◆ Task ◆
From the records below, take each line where the string "than" shows up and copy it.

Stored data
* amorphous phase of In-Ga-Zn-O with 1:2:1 cation stoichiometry, In atom (neighbours O at 2.07, 2.09, 2.11, 2.15 and 2.34 Å; nearest metal Ga at 3.10 Å; 6.45 Å from the defect) at an O vacancy holding one H (charge 0; as H on metal; the missing O was bonded to 1 In and 2 Ga; nearest metals Ga at 1.9 Å, Ga at 1.9 Å, Zn at 3.0 Å, Ga at 3.1 Å and Ga at 3.2 Å): HSE06 on r2SCAN geometries (remark: not checked against measurements; a learned potential made the glass; this method's Ga and In couplings were 30 to 70% too small in two measured radicals; the isotropic part lacks core polarization; this form is never the stable one in HSE06) a_iso(¹¹⁵In) 205 MHz, smallest-magnitude eigenvalue of the In-115 hyperfine matrix 188 MHz, ¹¹⁵In hyperfine interaction along the principal axis of second-strongest coupling 190 MHz, ¹¹⁵In hyperfine coupling tensor principal component (largest in magnitude) 238 MHz
* bond-breaking step that turns adsorbed AlClI3 into adsorbed AlI3 plus chlorine adatom on Al/Ir-terminated IrAl(110): r2SCAN+rVV10//rev-vdW-DF2 (remark: this method puts whole depositions too far uphill; a bond is so stretched that an adsorbate may be little more than its pieces) surface reaction energy ΔE, each adsorbate in its own cell 0.36 eV
* Si dangling orbital (•Si≡Ge2O) in the near-interface region of HfO2/SiO2 on (001)-oriented Si0.75Ge0.25 strained to the Si lattice, 0.4 Å into the Si0.75Ge0.25 from interface 4, the lower (001) face of Si0.75Ge0.25 against SiO2, total charge 0, reaction: Si-H + H2O → Si-OH + H2: HISS + transition-state theory with a kT/h prefactor (remark: one path at one site in one model; more than one step, with one saddle converged; the products have a lower arrangement; not checked against measurements) decadic logarithm of the ZPVE-corrected rate constant of the reverse reaction in s⁻¹ at 125 °C -6.8, decadic logarithm of the ZPVE-corrected rate constant of the reverse reaction in s⁻¹ at 400 °C 1.5
* gaseous RuF2Cl⁻, quintet, anion of: chlorodifluororuthenium: PBE0-D3(BJ)//ωB97X-D3(BJ) quintet-to-triplet electronic energy change 0.23 eV
* Cu3Sn (P63/mmc), r2SCAN structure: hybrid DFT (HSE06) average Fermi velocity 12.8 ×10⁵ m/s
* diffusion of the Al vacancy along the Σ3 (112)[1-10] symmetric tilt grain boundary in L12 Al3Sc: RPBE (remark: not checked against measurements) activation energy for migration along [1-10] 0.88 eV, activation energy for migration along [11-1] 0.75 eV, lowest-direction migration energy relative to bulk -0.16 eV, migration barrier in the easiest direction minus the bulk's, plus the segregation energy -0.36 eV
* H-covered Si(001)-2×1, reaction Si3H8(g) + H* → Si2H5* + SiH4(g) (exchange with a surface group; the molecule's Si atom gives one of its own H atoms to the leaving group, and takes the surface's) at a surface Ge atom next to Si, 2.36 nm² cell: r2SCAN+rVV10 change in activation energy on including ZPE, with the adsorbed state as the initial state -0.05 eV, ΔE_ZPE of the TS with respect to the separated reactants -0.01 eV, ZPE shift of the initial-state adsorption energy (before reaction) 0.04 eV, ZPE correction to the reaction energy, separated reactants → separated products 0.00 eV
* Mg1 O1 (Fm-3m), primary Mg recoil, 184-atom cell, T = 0 K, struck atom bound to 6 O atoms, initial momentum tilted about 3° from [100] and 3° from the direction of a bonding partner, O atom 2.1 Å forward along the recoil axis at a lateral offset of 0.1 Å: r2SCAN molecular dynamics (remark: this method missed its lab check in oxides; from the kinematics of one head-on collision with a free atom) minimum incident H ion energy to transfer the threshold displacement energy (any surviving defect) 732 eV, minimum incident He ion energy to transfer the threshold displacement energy (any surviving defect) 231 eV, minimum incident B ion energy to transfer the threshold displacement energy (any surviving defect) 131 eV, minimum incident F ion energy to transfer the threshold displacement energy (any surviving defect) 114 eV, minimum incident Ar ion energy to transfer the threshold displacement energy (any surviving defect) 119 eV, minimum incident As ion energy to transfer the threshold displacement energy (any surviving defect) 151 eV
* bromellite (BeO), Ge(Be), q = +2, defect density 1×10²⁰ cm⁻³, without phonon-carrier scattering, orientational average: PBEsol (partly with r2SCAN force constants) + T-matrix and Boltzmann transport (remark: the same calculation in r2SCAN missed its lab check on dopants that give free carriers; the defect's scattering is probably a little low) lattice thermal conductivity κL at 300 K including only the force-constant perturbation of the defect 236 W/m·K
* the reaction Pt(CH3)3(Cp)* → Pt(CH2)(CH3)2(Cp)* + H* on Si-terminated PtSi(011) (axes b < a < c): rev-vdW-DF2 (remark: this method missed its lab check) transition-state energy relative to the adsorbed reactant 1.14 eV, TS energy vs. gas-phase reactant 0.31 eV
* H/Si(100)-(2×1) with H-Si-Si-H dimers, etch step (*Si)2(*SiH)SiH + H(g) → (*Si)2SiH2 + *SiH• (H• breaking the Si-Si dimer bond; biaxially strained by -2%), simulation cell of 1.14 nm²: r2SCAN+rVV10 (remark: its k-points omit Γ, so the gap may be too wide) pre-reaction highest occupied energy level of the slab with respect to vacuum -5.05 eV, LUMO level of the slab before the etch step (E_vac = 0) -3.39 eV
* clean GaAs(001)-c(4×4)β, reaction H2(g) → H* + H* (dissociative adsorption) at the two atoms of one dimer (bare As and bare As), the dimer is the middle one of its block, 1.28 nm² cell: HSE06-D3(BJ)//r2SCAN+rVV10 (remark: not checked against measurements; other bonds change too) energy of the product relative to the separated reactants 1.10 eV
* loss of Cl⁻ from GaCl2 on gas-phase electron attachment to leave neutral GaCl: PBE0-D3(BJ)//ωB97X-D3(BJ) (remark: not checked against measurements) thermochemical threshold at 0 K -1.41 eV
* a-HfO2 with an OH site density of 6.7 sites/nm², reaction O-H* + Hf(MeCp)2Me(OMe) → O-Hf(MeCp)2Me* + MeOH (Hf(MeCp)2Me(OMe) = methoxo(methyl)bis(methylcyclopentadienyl)hafnium), supercell area 1.19 nm², p_gas = 10 Pa: transition-state theory on r2SCAN+rVV10 (remark: this method missed its lab check on sticking probabilities; a lower path may exist; one patch of a glass that a learned potential made) common logarithm of the net per-site reaction rate in s⁻¹ at 150 °C, competition from other reactions ignored -0.3, common logarithm of the net per-site reaction rate in s⁻¹ at 250 °C, competition from other reactions ignored 1.4, common logarithm of the net per-site reaction rate in s⁻¹ at 350 °C, competition from other reactions ignored 0.8, common logarithm of the net per-site reaction rate in s⁻¹ at 450 °C, competition from other reactions ignored 0.2
* 4H-SiC (P63mc), W(Si), 4H phase, k-type Si position, uncharged, 2 unpaired e⁻, defect conc. 1E20/cm3, directional avg.: PBEsol (partly with r2SCAN force constants) + T-matrix and Boltzmann transport (remark: the same calculation in r2SCAN missed its lab check; leaves out scattering by the defect's spin or reorientation; from a small supercell, whose images affect the defect strongly) 300 K lattice thermal conductivity with phonon MFPs boundary-limited to 20 nm 25.0 W/m·K, 300 K lattice thermal conductivity with phonon MFPs boundary-limited to 100 nm 52.4 W/m·K, 300 K lattice thermal conductivity with phonon MFPs boundary-limited to 1000 nm 79.1 W/m·K
* the aqueous cleavage of the Ge-Ge bond of Ge(GeH3)(OH)2-GeH3 (a cluster model of germanium) by HF with HCl, 3 further explicit waters, etchant at 1 mol/L, its parts already together, an alternative to the lowest path found, associative path: PBE0-D3(BJ)/SMD//B3LYP-D4 (remark: this method missed its lab check; ωB97M-V's barriers for Ge and SiGe are far above those from measured etch rates) largest free energy barrier at 25 °C measured from the reactants or any preceding minimum 140.9 kJ/mol
* gas-phase electron-impact dissociative ionization e + AlCl3(OH2) → AlCl3⁺ + H2O + 2e: r2SCAN-D4//ωB97X-D3(BJ) (remark: not checked against measurements) thermochemical threshold at 0 K 12.26 eV
* the transition state of the gas-phase ligand exchange Pt(CH3)2(CO)2 + SiH2Cl2 → Pt(CH3)Cl(CO)2 + SiH2ClCH3, singlet path: ωB97X-D3(BJ) length of the developing silicon–carbon bond 1.96 Å, Mayer's bond order for the nascent silicon-carbon bond 0.88
* amorphous In-Ga-Zn oxide (In:Ga:Zn = 1:3:6), O vacancy (charge +1; the missing O was bonded to 1 Ga and 3 Zn; nearest metals Zn at 2.1 Å, Zn at 2.2 Å, Zn at 2.5 Å, Ga at 2.5 Å and Ga at 3.1 Å): HSE06 on r2SCAN geometries (remark: not checked against measurements; a learned potential made the glass; this form is never the stable one in HSE06) second-moment width √M2 of the full In, Ga and H ESR hyperfine envelope 50.2 mT, overall ESR hyperfine broadening from In, Ga and H nuclei (standard deviation σ, single dominant nucleus excluded) 28.3 mT, spin delocalization (participation ratio, fraction of the ~150-atom cell) 0.048
* a bilayer of α-In2Se3 (fourfold side down) on α-In2Se3 (fourfold side up) in AcBbA BcCaB stacking, under a vertical pressure of 8 GPa, sites lettered from the bottom, anions in capitals: optB86b-vdW (remark: not checked against measurements; a layer's own planes slip at some shifts, so it may keep its form only by symmetry; the stacking is a saddle in r2SCAN+rVV10 once the layers' own planes may shear) ΔV (top vacuum − bottom vacuum) -12.1 mV, rigid-layer shear mode frequency 28.6 cm⁻¹, interlayer breathing frequency ωLB in the rigid-layer model 47.5 cm⁻¹, electrostatic potential offset Δφ of the upper layer relative to the lower (averaged over atomic positions) -4.1 mV
* amorphous phase of In-Ga-Zn-O with 1:3:2 cation stoichiometry, Ga atom (bonded to 4 O; 3.68 Å from the defect) at interstitial H (charge -1; as H on metal; nearest metals Ga at 1.6 Å, Ga at 2.4 Å, Zn at 2.4 Å, Ga at 2.8 Å and Zn at 2.9 Å): HSE06 on r2SCAN geometries (remark: such values missed their lab check; a learned potential made the glass; usually not the lowest form at this charge; includes a lasting rearrangement of the glass) ⁷¹Ga NMR quadrupolar coupling parameter C_Q -17.3 MHz
* gaseous SeEtCl, name: chloro(ethyl)selenium: PBE0-D3(BJ)//ωB97X-D3(BJ) (remark: not checked against measurements) IP_vert 8.63 eV, adiabatic ionization energy (AIE) 8.53 eV, vertical electron affinity 0.15 eV, electron affinity (adiabatic) 1.46 eV, VDE of the anion 2.88 eV
* oxygen vacancy near the interface of silicon (111) with SiO2, 1.0 Å from interface 2 on the amorphous SiO2 side, bonded to 2 Si atoms, EF at the valence-band top of Si, relative to molecular O2: hybrid DFT (HSE06) (remark: one site in one model; not checked against measurements) formation energy for a defect charge of +1 6.95 eV, formation energy for a defect charge of 0 4.81 eV
* vapor-phase elimination of atomic O from IrO2I2 to give IrOI2: ωB97M-V//ωB97X-D3(BJ) (remark: not checked against measurements) bond cleavage energy at 0 K 3.23 eV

◆ Response ◆
* bond-breaking step that turns adsorbed AlClI3 into adsorbed AlI3 plus chlorine adatom on Al/Ir-terminated IrAl(110): r2SCAN+rVV10//rev-vdW-DF2 (remark: this method puts whole depositions too far uphill; a bond is so stretched that an adsorbate may be little more than its pieces) surface reaction energy ΔE, each adsorbate in its own cell 0.36 eV
* Si dangling orbital (•Si≡Ge2O) in the near-interface region of HfO2/SiO2 on (001)-oriented Si0.75Ge0.25 strained to the Si lattice, 0.4 Å into the Si0.75Ge0.25 from interface 4, the lower (001) face of Si0.75Ge0.25 against SiO2, total charge 0, reaction: Si-H + H2O → Si-OH + H2: HISS + transition-state theory with a kT/h prefactor (remark: one path at one site in one model; more than one step, with one saddle converged; the products have a lower arrangement; not checked against measurements) decadic logarithm of the ZPVE-corrected rate constant of the reverse reaction in s⁻¹ at 125 °C -6.8, decadic logarithm of the ZPVE-corrected rate constant of the reverse reaction in s⁻¹ at 400 °C 1.5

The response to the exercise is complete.